▶ **Exercise**: Search the records for the string "largest", and show each line where it appears.

(Excerpts from a dataset)

Computed values

PBEsol run on NbWC [P3m1], (11-20) surface, 4.6 Å film finished: surface energy = 3.55 J m-2
optB86b-vdW run on lanthanum aluminate [Imma], zinc on the aluminum site (Zn_Al), 1 in 8 finished: total spin moment per cell = 0.999 μ_B, largest local spin magnetic moment μ_spin = 0.112 μ_B
HSE06@PBE run on WSSe [P-3m1], sheet, 4 layers finished: VBM depth below vacuum = 4.62 eV
LDA run on tantalum hemicarbide, thin (10-10)-oriented layer, about 8 Å thick, with V for the outermost Ta (remark: doubtful) finished: work function = 3.04 eV
PBEsol run on Fe6SnGe2Si3 [P3m1] finished: average DOS within approximately ±0.4 eV of the Fermi level = 0.870 states/eV per atom, spin polarization around the Fermi energy = -60.69 %, largest local spin magnetic moment μ_spin = 1.149 μ_B, ΔE_mix vs. P-6m2 Fe2GeSi and P-6m2 Fe2SnSi = 3.948 meV/atom
PBEsol run on AuRbCl3 [C2/m] finished: V/N = 28.4 Å3/atom
PBEsol run on WCoSi4 [P4/mmm], Mn substituting for Co, 1 in 4 finished: lattice parameter a = 3.497 Å, lattice parameter c = 6.814 Å, doped-site bond distance d_avg, averaged over the 8 nearest neighbours = 2.322 Å, change in average atomic volume = -0.018 %
PBE run on hcp thallium finished: lattice parameter a = 3.618 Å, lattice parameter c = 5.559 Å, calculated density = 10.77 g/cc, ⟨d_NN⟩ = 3.477 Å, smallest interatomic separation = 3.477 Å; vs lab value: a = 3.46 Å (hex), density = 11.8 g/cm³ (hexagonal, single crystal, 300 K)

▶ **Your solution**:
optB86b-vdW run on lanthanum aluminate [Imma], zinc on the aluminum site (Zn_Al), 1 in 8 finished: total spin moment per cell = 0.999 μ_B, largest local spin magnetic moment μ_spin = 0.112 μ_B
PBEsol run on Fe6SnGe2Si3 [P3m1] finished: average DOS within approximately ±0.4 eV of the Fermi level = 0.870 states/eV per atom, spin polarization around the Fermi energy = -60.69 %, largest local spin magnetic moment μ_spin = 1.149 μ_B, ΔE_mix vs. P-6m2 Fe2GeSi and P-6m2 Fe2SnSi = 3.948 meV/atom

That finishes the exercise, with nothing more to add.